→ **ACTION ITEM**: From the line with "triclinic Ba3TiS4F2 [#2]" to the line with "- In₄AgPd₃Ba₂ (space", retype every line exactly, including those two, and leave out the rest of the data below.

● ● ● ●

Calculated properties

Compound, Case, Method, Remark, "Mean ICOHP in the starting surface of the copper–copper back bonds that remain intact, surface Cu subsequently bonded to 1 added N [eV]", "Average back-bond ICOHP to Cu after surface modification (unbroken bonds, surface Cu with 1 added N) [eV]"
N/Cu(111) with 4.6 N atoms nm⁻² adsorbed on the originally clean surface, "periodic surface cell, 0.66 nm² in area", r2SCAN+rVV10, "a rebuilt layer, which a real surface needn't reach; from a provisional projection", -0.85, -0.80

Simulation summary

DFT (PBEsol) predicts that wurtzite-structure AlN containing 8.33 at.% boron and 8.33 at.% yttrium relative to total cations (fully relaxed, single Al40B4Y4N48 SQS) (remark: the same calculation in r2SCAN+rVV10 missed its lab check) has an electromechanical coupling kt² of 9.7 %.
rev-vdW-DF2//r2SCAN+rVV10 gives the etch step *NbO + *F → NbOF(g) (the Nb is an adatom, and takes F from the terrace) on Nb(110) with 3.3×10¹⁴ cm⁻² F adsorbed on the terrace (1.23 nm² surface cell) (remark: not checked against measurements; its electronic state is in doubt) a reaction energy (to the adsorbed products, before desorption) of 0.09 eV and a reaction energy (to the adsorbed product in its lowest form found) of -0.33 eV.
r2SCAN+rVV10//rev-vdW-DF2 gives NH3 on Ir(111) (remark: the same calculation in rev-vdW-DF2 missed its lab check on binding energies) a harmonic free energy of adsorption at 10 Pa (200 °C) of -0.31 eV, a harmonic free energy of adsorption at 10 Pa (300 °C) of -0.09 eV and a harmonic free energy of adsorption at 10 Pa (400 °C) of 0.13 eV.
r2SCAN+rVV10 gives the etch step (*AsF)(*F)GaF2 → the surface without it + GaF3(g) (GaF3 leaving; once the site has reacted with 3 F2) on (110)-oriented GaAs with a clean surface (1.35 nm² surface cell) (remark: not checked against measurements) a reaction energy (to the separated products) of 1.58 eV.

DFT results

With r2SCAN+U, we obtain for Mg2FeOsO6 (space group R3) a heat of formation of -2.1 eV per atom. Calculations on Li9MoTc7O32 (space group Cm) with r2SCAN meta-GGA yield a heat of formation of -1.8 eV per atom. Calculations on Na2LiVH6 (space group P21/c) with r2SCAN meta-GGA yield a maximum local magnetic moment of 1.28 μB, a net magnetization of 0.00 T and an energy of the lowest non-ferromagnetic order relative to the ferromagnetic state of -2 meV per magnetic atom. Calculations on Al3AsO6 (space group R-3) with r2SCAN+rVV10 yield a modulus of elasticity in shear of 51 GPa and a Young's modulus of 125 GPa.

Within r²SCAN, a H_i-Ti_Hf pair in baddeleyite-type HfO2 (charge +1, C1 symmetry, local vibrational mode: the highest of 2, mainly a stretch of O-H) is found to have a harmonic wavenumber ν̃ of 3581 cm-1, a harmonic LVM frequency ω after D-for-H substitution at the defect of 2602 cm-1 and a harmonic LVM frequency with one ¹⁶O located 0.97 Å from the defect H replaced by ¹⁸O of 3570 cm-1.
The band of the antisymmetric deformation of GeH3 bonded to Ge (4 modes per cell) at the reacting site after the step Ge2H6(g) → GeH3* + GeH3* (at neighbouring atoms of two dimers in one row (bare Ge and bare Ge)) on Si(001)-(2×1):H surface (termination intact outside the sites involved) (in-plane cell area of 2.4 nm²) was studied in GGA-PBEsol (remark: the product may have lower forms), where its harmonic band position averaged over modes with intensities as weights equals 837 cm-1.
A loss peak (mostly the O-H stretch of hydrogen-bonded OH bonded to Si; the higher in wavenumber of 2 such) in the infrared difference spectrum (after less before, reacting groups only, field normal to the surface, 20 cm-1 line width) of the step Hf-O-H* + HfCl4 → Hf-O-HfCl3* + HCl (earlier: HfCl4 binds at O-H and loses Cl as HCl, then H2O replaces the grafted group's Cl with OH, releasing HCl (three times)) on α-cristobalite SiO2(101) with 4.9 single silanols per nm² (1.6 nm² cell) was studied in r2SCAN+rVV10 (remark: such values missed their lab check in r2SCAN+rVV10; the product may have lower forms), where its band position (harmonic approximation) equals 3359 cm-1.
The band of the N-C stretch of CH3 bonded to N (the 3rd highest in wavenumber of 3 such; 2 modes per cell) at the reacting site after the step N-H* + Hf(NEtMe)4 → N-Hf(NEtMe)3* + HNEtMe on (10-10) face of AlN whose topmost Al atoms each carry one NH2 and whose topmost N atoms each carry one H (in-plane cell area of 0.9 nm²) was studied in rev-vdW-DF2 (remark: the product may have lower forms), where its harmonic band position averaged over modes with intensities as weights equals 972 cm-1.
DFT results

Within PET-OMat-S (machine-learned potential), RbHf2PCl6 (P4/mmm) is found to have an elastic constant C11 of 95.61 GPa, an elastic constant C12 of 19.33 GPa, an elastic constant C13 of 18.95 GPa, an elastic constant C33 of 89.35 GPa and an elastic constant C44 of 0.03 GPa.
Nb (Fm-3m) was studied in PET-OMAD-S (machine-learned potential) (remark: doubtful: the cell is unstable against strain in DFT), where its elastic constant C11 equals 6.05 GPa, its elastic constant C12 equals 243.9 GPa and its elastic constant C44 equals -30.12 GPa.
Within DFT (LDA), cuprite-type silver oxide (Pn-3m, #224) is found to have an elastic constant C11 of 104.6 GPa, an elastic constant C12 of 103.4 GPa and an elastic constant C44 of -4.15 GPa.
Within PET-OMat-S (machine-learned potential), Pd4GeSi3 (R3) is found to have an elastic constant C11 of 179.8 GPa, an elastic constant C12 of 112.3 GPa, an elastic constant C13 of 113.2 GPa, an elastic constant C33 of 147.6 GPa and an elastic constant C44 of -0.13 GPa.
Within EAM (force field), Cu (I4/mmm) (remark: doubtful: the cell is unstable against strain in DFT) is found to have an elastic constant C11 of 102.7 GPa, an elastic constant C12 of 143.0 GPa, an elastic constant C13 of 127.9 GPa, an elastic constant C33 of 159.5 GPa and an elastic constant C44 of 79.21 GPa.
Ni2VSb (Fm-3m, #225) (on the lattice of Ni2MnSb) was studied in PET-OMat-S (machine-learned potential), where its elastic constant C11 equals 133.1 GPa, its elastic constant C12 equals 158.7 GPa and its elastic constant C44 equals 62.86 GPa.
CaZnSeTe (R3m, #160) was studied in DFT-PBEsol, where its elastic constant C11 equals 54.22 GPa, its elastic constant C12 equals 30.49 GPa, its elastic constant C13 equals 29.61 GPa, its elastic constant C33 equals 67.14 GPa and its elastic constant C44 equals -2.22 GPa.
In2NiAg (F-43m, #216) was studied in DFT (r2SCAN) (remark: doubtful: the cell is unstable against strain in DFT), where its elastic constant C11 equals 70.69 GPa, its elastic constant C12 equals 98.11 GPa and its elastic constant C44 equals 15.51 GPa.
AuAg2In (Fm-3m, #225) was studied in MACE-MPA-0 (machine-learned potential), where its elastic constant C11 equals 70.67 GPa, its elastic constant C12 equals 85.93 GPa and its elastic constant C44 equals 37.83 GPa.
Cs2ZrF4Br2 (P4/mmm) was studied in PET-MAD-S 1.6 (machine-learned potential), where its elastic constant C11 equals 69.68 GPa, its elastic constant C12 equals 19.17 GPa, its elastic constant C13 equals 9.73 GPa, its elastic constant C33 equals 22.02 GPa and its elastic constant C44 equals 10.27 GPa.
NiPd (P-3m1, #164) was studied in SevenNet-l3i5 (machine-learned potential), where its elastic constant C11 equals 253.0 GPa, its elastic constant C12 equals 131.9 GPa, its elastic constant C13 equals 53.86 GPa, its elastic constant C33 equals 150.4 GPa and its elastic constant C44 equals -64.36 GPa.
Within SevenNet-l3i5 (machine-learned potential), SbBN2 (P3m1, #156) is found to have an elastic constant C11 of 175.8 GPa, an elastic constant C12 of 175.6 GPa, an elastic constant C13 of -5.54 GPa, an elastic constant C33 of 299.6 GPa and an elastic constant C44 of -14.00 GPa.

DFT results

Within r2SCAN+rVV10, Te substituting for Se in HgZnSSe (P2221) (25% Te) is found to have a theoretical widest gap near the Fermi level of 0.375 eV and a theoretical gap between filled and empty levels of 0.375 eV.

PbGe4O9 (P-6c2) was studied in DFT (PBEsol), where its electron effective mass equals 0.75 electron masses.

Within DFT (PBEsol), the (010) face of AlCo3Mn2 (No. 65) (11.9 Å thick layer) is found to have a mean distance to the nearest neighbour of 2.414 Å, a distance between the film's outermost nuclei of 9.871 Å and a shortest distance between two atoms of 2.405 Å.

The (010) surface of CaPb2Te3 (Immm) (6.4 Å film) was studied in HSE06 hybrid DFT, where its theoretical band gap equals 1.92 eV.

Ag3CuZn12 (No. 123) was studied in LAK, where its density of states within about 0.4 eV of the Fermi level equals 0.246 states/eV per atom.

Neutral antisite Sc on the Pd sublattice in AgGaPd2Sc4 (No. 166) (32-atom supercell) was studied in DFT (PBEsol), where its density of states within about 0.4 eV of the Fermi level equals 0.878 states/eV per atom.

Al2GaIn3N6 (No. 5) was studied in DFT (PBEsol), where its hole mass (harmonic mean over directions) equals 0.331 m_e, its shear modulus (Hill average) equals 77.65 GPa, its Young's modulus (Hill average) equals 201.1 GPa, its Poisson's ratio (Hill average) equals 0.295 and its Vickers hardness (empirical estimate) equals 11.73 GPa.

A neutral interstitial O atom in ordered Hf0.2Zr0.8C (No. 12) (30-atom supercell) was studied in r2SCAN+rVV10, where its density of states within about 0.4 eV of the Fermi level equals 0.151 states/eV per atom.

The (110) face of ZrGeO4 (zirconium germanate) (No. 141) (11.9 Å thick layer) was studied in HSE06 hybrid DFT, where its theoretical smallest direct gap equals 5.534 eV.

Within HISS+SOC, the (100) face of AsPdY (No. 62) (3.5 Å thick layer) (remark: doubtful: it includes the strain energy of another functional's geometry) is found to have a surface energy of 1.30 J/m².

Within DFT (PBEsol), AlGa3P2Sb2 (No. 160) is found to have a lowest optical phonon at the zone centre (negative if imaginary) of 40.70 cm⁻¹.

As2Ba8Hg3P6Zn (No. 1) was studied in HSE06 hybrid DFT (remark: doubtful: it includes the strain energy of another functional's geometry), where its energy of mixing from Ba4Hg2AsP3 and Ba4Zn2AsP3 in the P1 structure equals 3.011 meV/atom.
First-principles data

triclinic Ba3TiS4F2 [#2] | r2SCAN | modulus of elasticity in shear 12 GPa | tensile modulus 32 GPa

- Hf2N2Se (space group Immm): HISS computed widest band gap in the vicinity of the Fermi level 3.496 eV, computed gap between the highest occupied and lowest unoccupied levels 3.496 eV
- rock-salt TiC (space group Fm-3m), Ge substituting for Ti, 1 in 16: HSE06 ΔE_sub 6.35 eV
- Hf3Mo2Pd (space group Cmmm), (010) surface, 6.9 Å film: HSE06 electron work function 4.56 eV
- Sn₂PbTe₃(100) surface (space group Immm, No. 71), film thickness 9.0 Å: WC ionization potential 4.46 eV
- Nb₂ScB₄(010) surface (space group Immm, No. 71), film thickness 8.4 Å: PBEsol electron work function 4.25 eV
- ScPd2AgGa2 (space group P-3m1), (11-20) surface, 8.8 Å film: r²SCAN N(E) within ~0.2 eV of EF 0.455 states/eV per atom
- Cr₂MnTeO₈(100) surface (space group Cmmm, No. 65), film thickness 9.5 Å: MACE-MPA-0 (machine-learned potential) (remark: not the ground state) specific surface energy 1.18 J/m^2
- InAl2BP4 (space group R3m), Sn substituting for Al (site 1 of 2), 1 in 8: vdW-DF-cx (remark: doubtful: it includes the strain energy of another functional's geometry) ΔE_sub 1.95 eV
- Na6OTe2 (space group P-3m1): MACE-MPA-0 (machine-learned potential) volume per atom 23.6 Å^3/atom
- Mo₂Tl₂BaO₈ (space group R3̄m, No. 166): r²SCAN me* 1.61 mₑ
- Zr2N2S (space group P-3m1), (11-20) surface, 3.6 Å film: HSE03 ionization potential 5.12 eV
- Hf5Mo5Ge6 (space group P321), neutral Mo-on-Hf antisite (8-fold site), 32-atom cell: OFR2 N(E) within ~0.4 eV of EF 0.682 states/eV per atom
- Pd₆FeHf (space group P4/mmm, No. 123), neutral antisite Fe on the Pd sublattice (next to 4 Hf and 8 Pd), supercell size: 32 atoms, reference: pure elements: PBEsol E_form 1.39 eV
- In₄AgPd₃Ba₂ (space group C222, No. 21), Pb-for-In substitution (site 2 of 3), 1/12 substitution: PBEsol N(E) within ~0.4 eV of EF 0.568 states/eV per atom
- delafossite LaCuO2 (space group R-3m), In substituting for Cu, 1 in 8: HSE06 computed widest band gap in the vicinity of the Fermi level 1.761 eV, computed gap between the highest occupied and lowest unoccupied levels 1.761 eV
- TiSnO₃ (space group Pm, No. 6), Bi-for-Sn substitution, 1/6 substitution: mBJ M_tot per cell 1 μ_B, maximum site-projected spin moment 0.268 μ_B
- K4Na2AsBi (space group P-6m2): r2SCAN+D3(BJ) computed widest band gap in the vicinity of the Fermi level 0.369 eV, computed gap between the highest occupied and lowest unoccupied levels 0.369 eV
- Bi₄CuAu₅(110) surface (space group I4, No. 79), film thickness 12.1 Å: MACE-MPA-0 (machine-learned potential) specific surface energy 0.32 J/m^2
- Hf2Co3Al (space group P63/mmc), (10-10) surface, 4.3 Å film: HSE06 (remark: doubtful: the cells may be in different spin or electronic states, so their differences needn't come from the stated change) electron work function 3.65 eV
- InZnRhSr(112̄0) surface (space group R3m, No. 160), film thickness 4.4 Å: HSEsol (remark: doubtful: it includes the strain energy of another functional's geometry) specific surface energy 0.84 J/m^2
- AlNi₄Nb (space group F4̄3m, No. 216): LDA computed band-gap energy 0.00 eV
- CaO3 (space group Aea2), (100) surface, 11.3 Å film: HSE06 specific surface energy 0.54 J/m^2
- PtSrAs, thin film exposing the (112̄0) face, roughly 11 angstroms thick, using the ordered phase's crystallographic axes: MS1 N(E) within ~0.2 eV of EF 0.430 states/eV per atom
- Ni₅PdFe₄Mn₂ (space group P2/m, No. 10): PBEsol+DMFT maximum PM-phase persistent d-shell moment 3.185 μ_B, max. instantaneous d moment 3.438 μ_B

● ● ● ●

→ **EXPECTED ANSWER**:
triclinic Ba3TiS4F2 [#2] | r2SCAN | modulus of elasticity in shear 12 GPa | tensile modulus 32 GPa

- Hf2N2Se (space group Immm): HISS computed widest band gap in the vicinity of the Fermi level 3.496 eV, computed gap between the highest occupied and lowest unoccupied levels 3.496 eV
- rock-salt TiC (space group Fm-3m), Ge substituting for Ti, 1 in 16: HSE06 ΔE_sub 6.35 eV
- Hf3Mo2Pd (space group Cmmm), (010) surface, 6.9 Å film: HSE06 electron work function 4.56 eV
- Sn₂PbTe₃(100) surface (space group Immm, No. 71), film thickness 9.0 Å: WC ionization potential 4.46 eV
- Nb₂ScB₄(010) surface (space group Immm, No. 71), film thickness 8.4 Å: PBEsol electron work function 4.25 eV
- ScPd2AgGa2 (space group P-3m1), (11-20) surface, 8.8 Å film: r²SCAN N(E) within ~0.2 eV of EF 0.455 states/eV per atom
- Cr₂MnTeO₈(100) surface (space group Cmmm, No. 65), film thickness 9.5 Å: MACE-MPA-0 (machine-learned potential) (remark: not the ground state) specific surface energy 1.18 J/m^2
- InAl2BP4 (space group R3m), Sn substituting for Al (site 1 of 2), 1 in 8: vdW-DF-cx (remark: doubtful: it includes the strain energy of another functional's geometry) ΔE_sub 1.95 eV
- Na6OTe2 (space group P-3m1): MACE-MPA-0 (machine-learned potential) volume per atom 23.6 Å^3/atom
- Mo₂Tl₂BaO₈ (space group R3̄m, No. 166): r²SCAN me* 1.61 mₑ
- Zr2N2S (space group P-3m1), (11-20) surface, 3.6 Å film: HSE03 ionization potential 5.12 eV
- Hf5Mo5Ge6 (space group P321), neutral Mo-on-Hf antisite (8-fold site), 32-atom cell: OFR2 N(E) within ~0.4 eV of EF 0.682 states/eV per atom
- Pd₆FeHf (space group P4/mmm, No. 123), neutral antisite Fe on the Pd sublattice (next to 4 Hf and 8 Pd), supercell size: 32 atoms, reference: pure elements: PBEsol E_form 1.39 eV
- In₄AgPd₃Ba₂ (space group C222, No. 21), Pb-for-In substitution (site 2 of 3), 1/12 substitution: PBEsol N(E) within ~0.4 eV of EF 0.568 states/eV per atom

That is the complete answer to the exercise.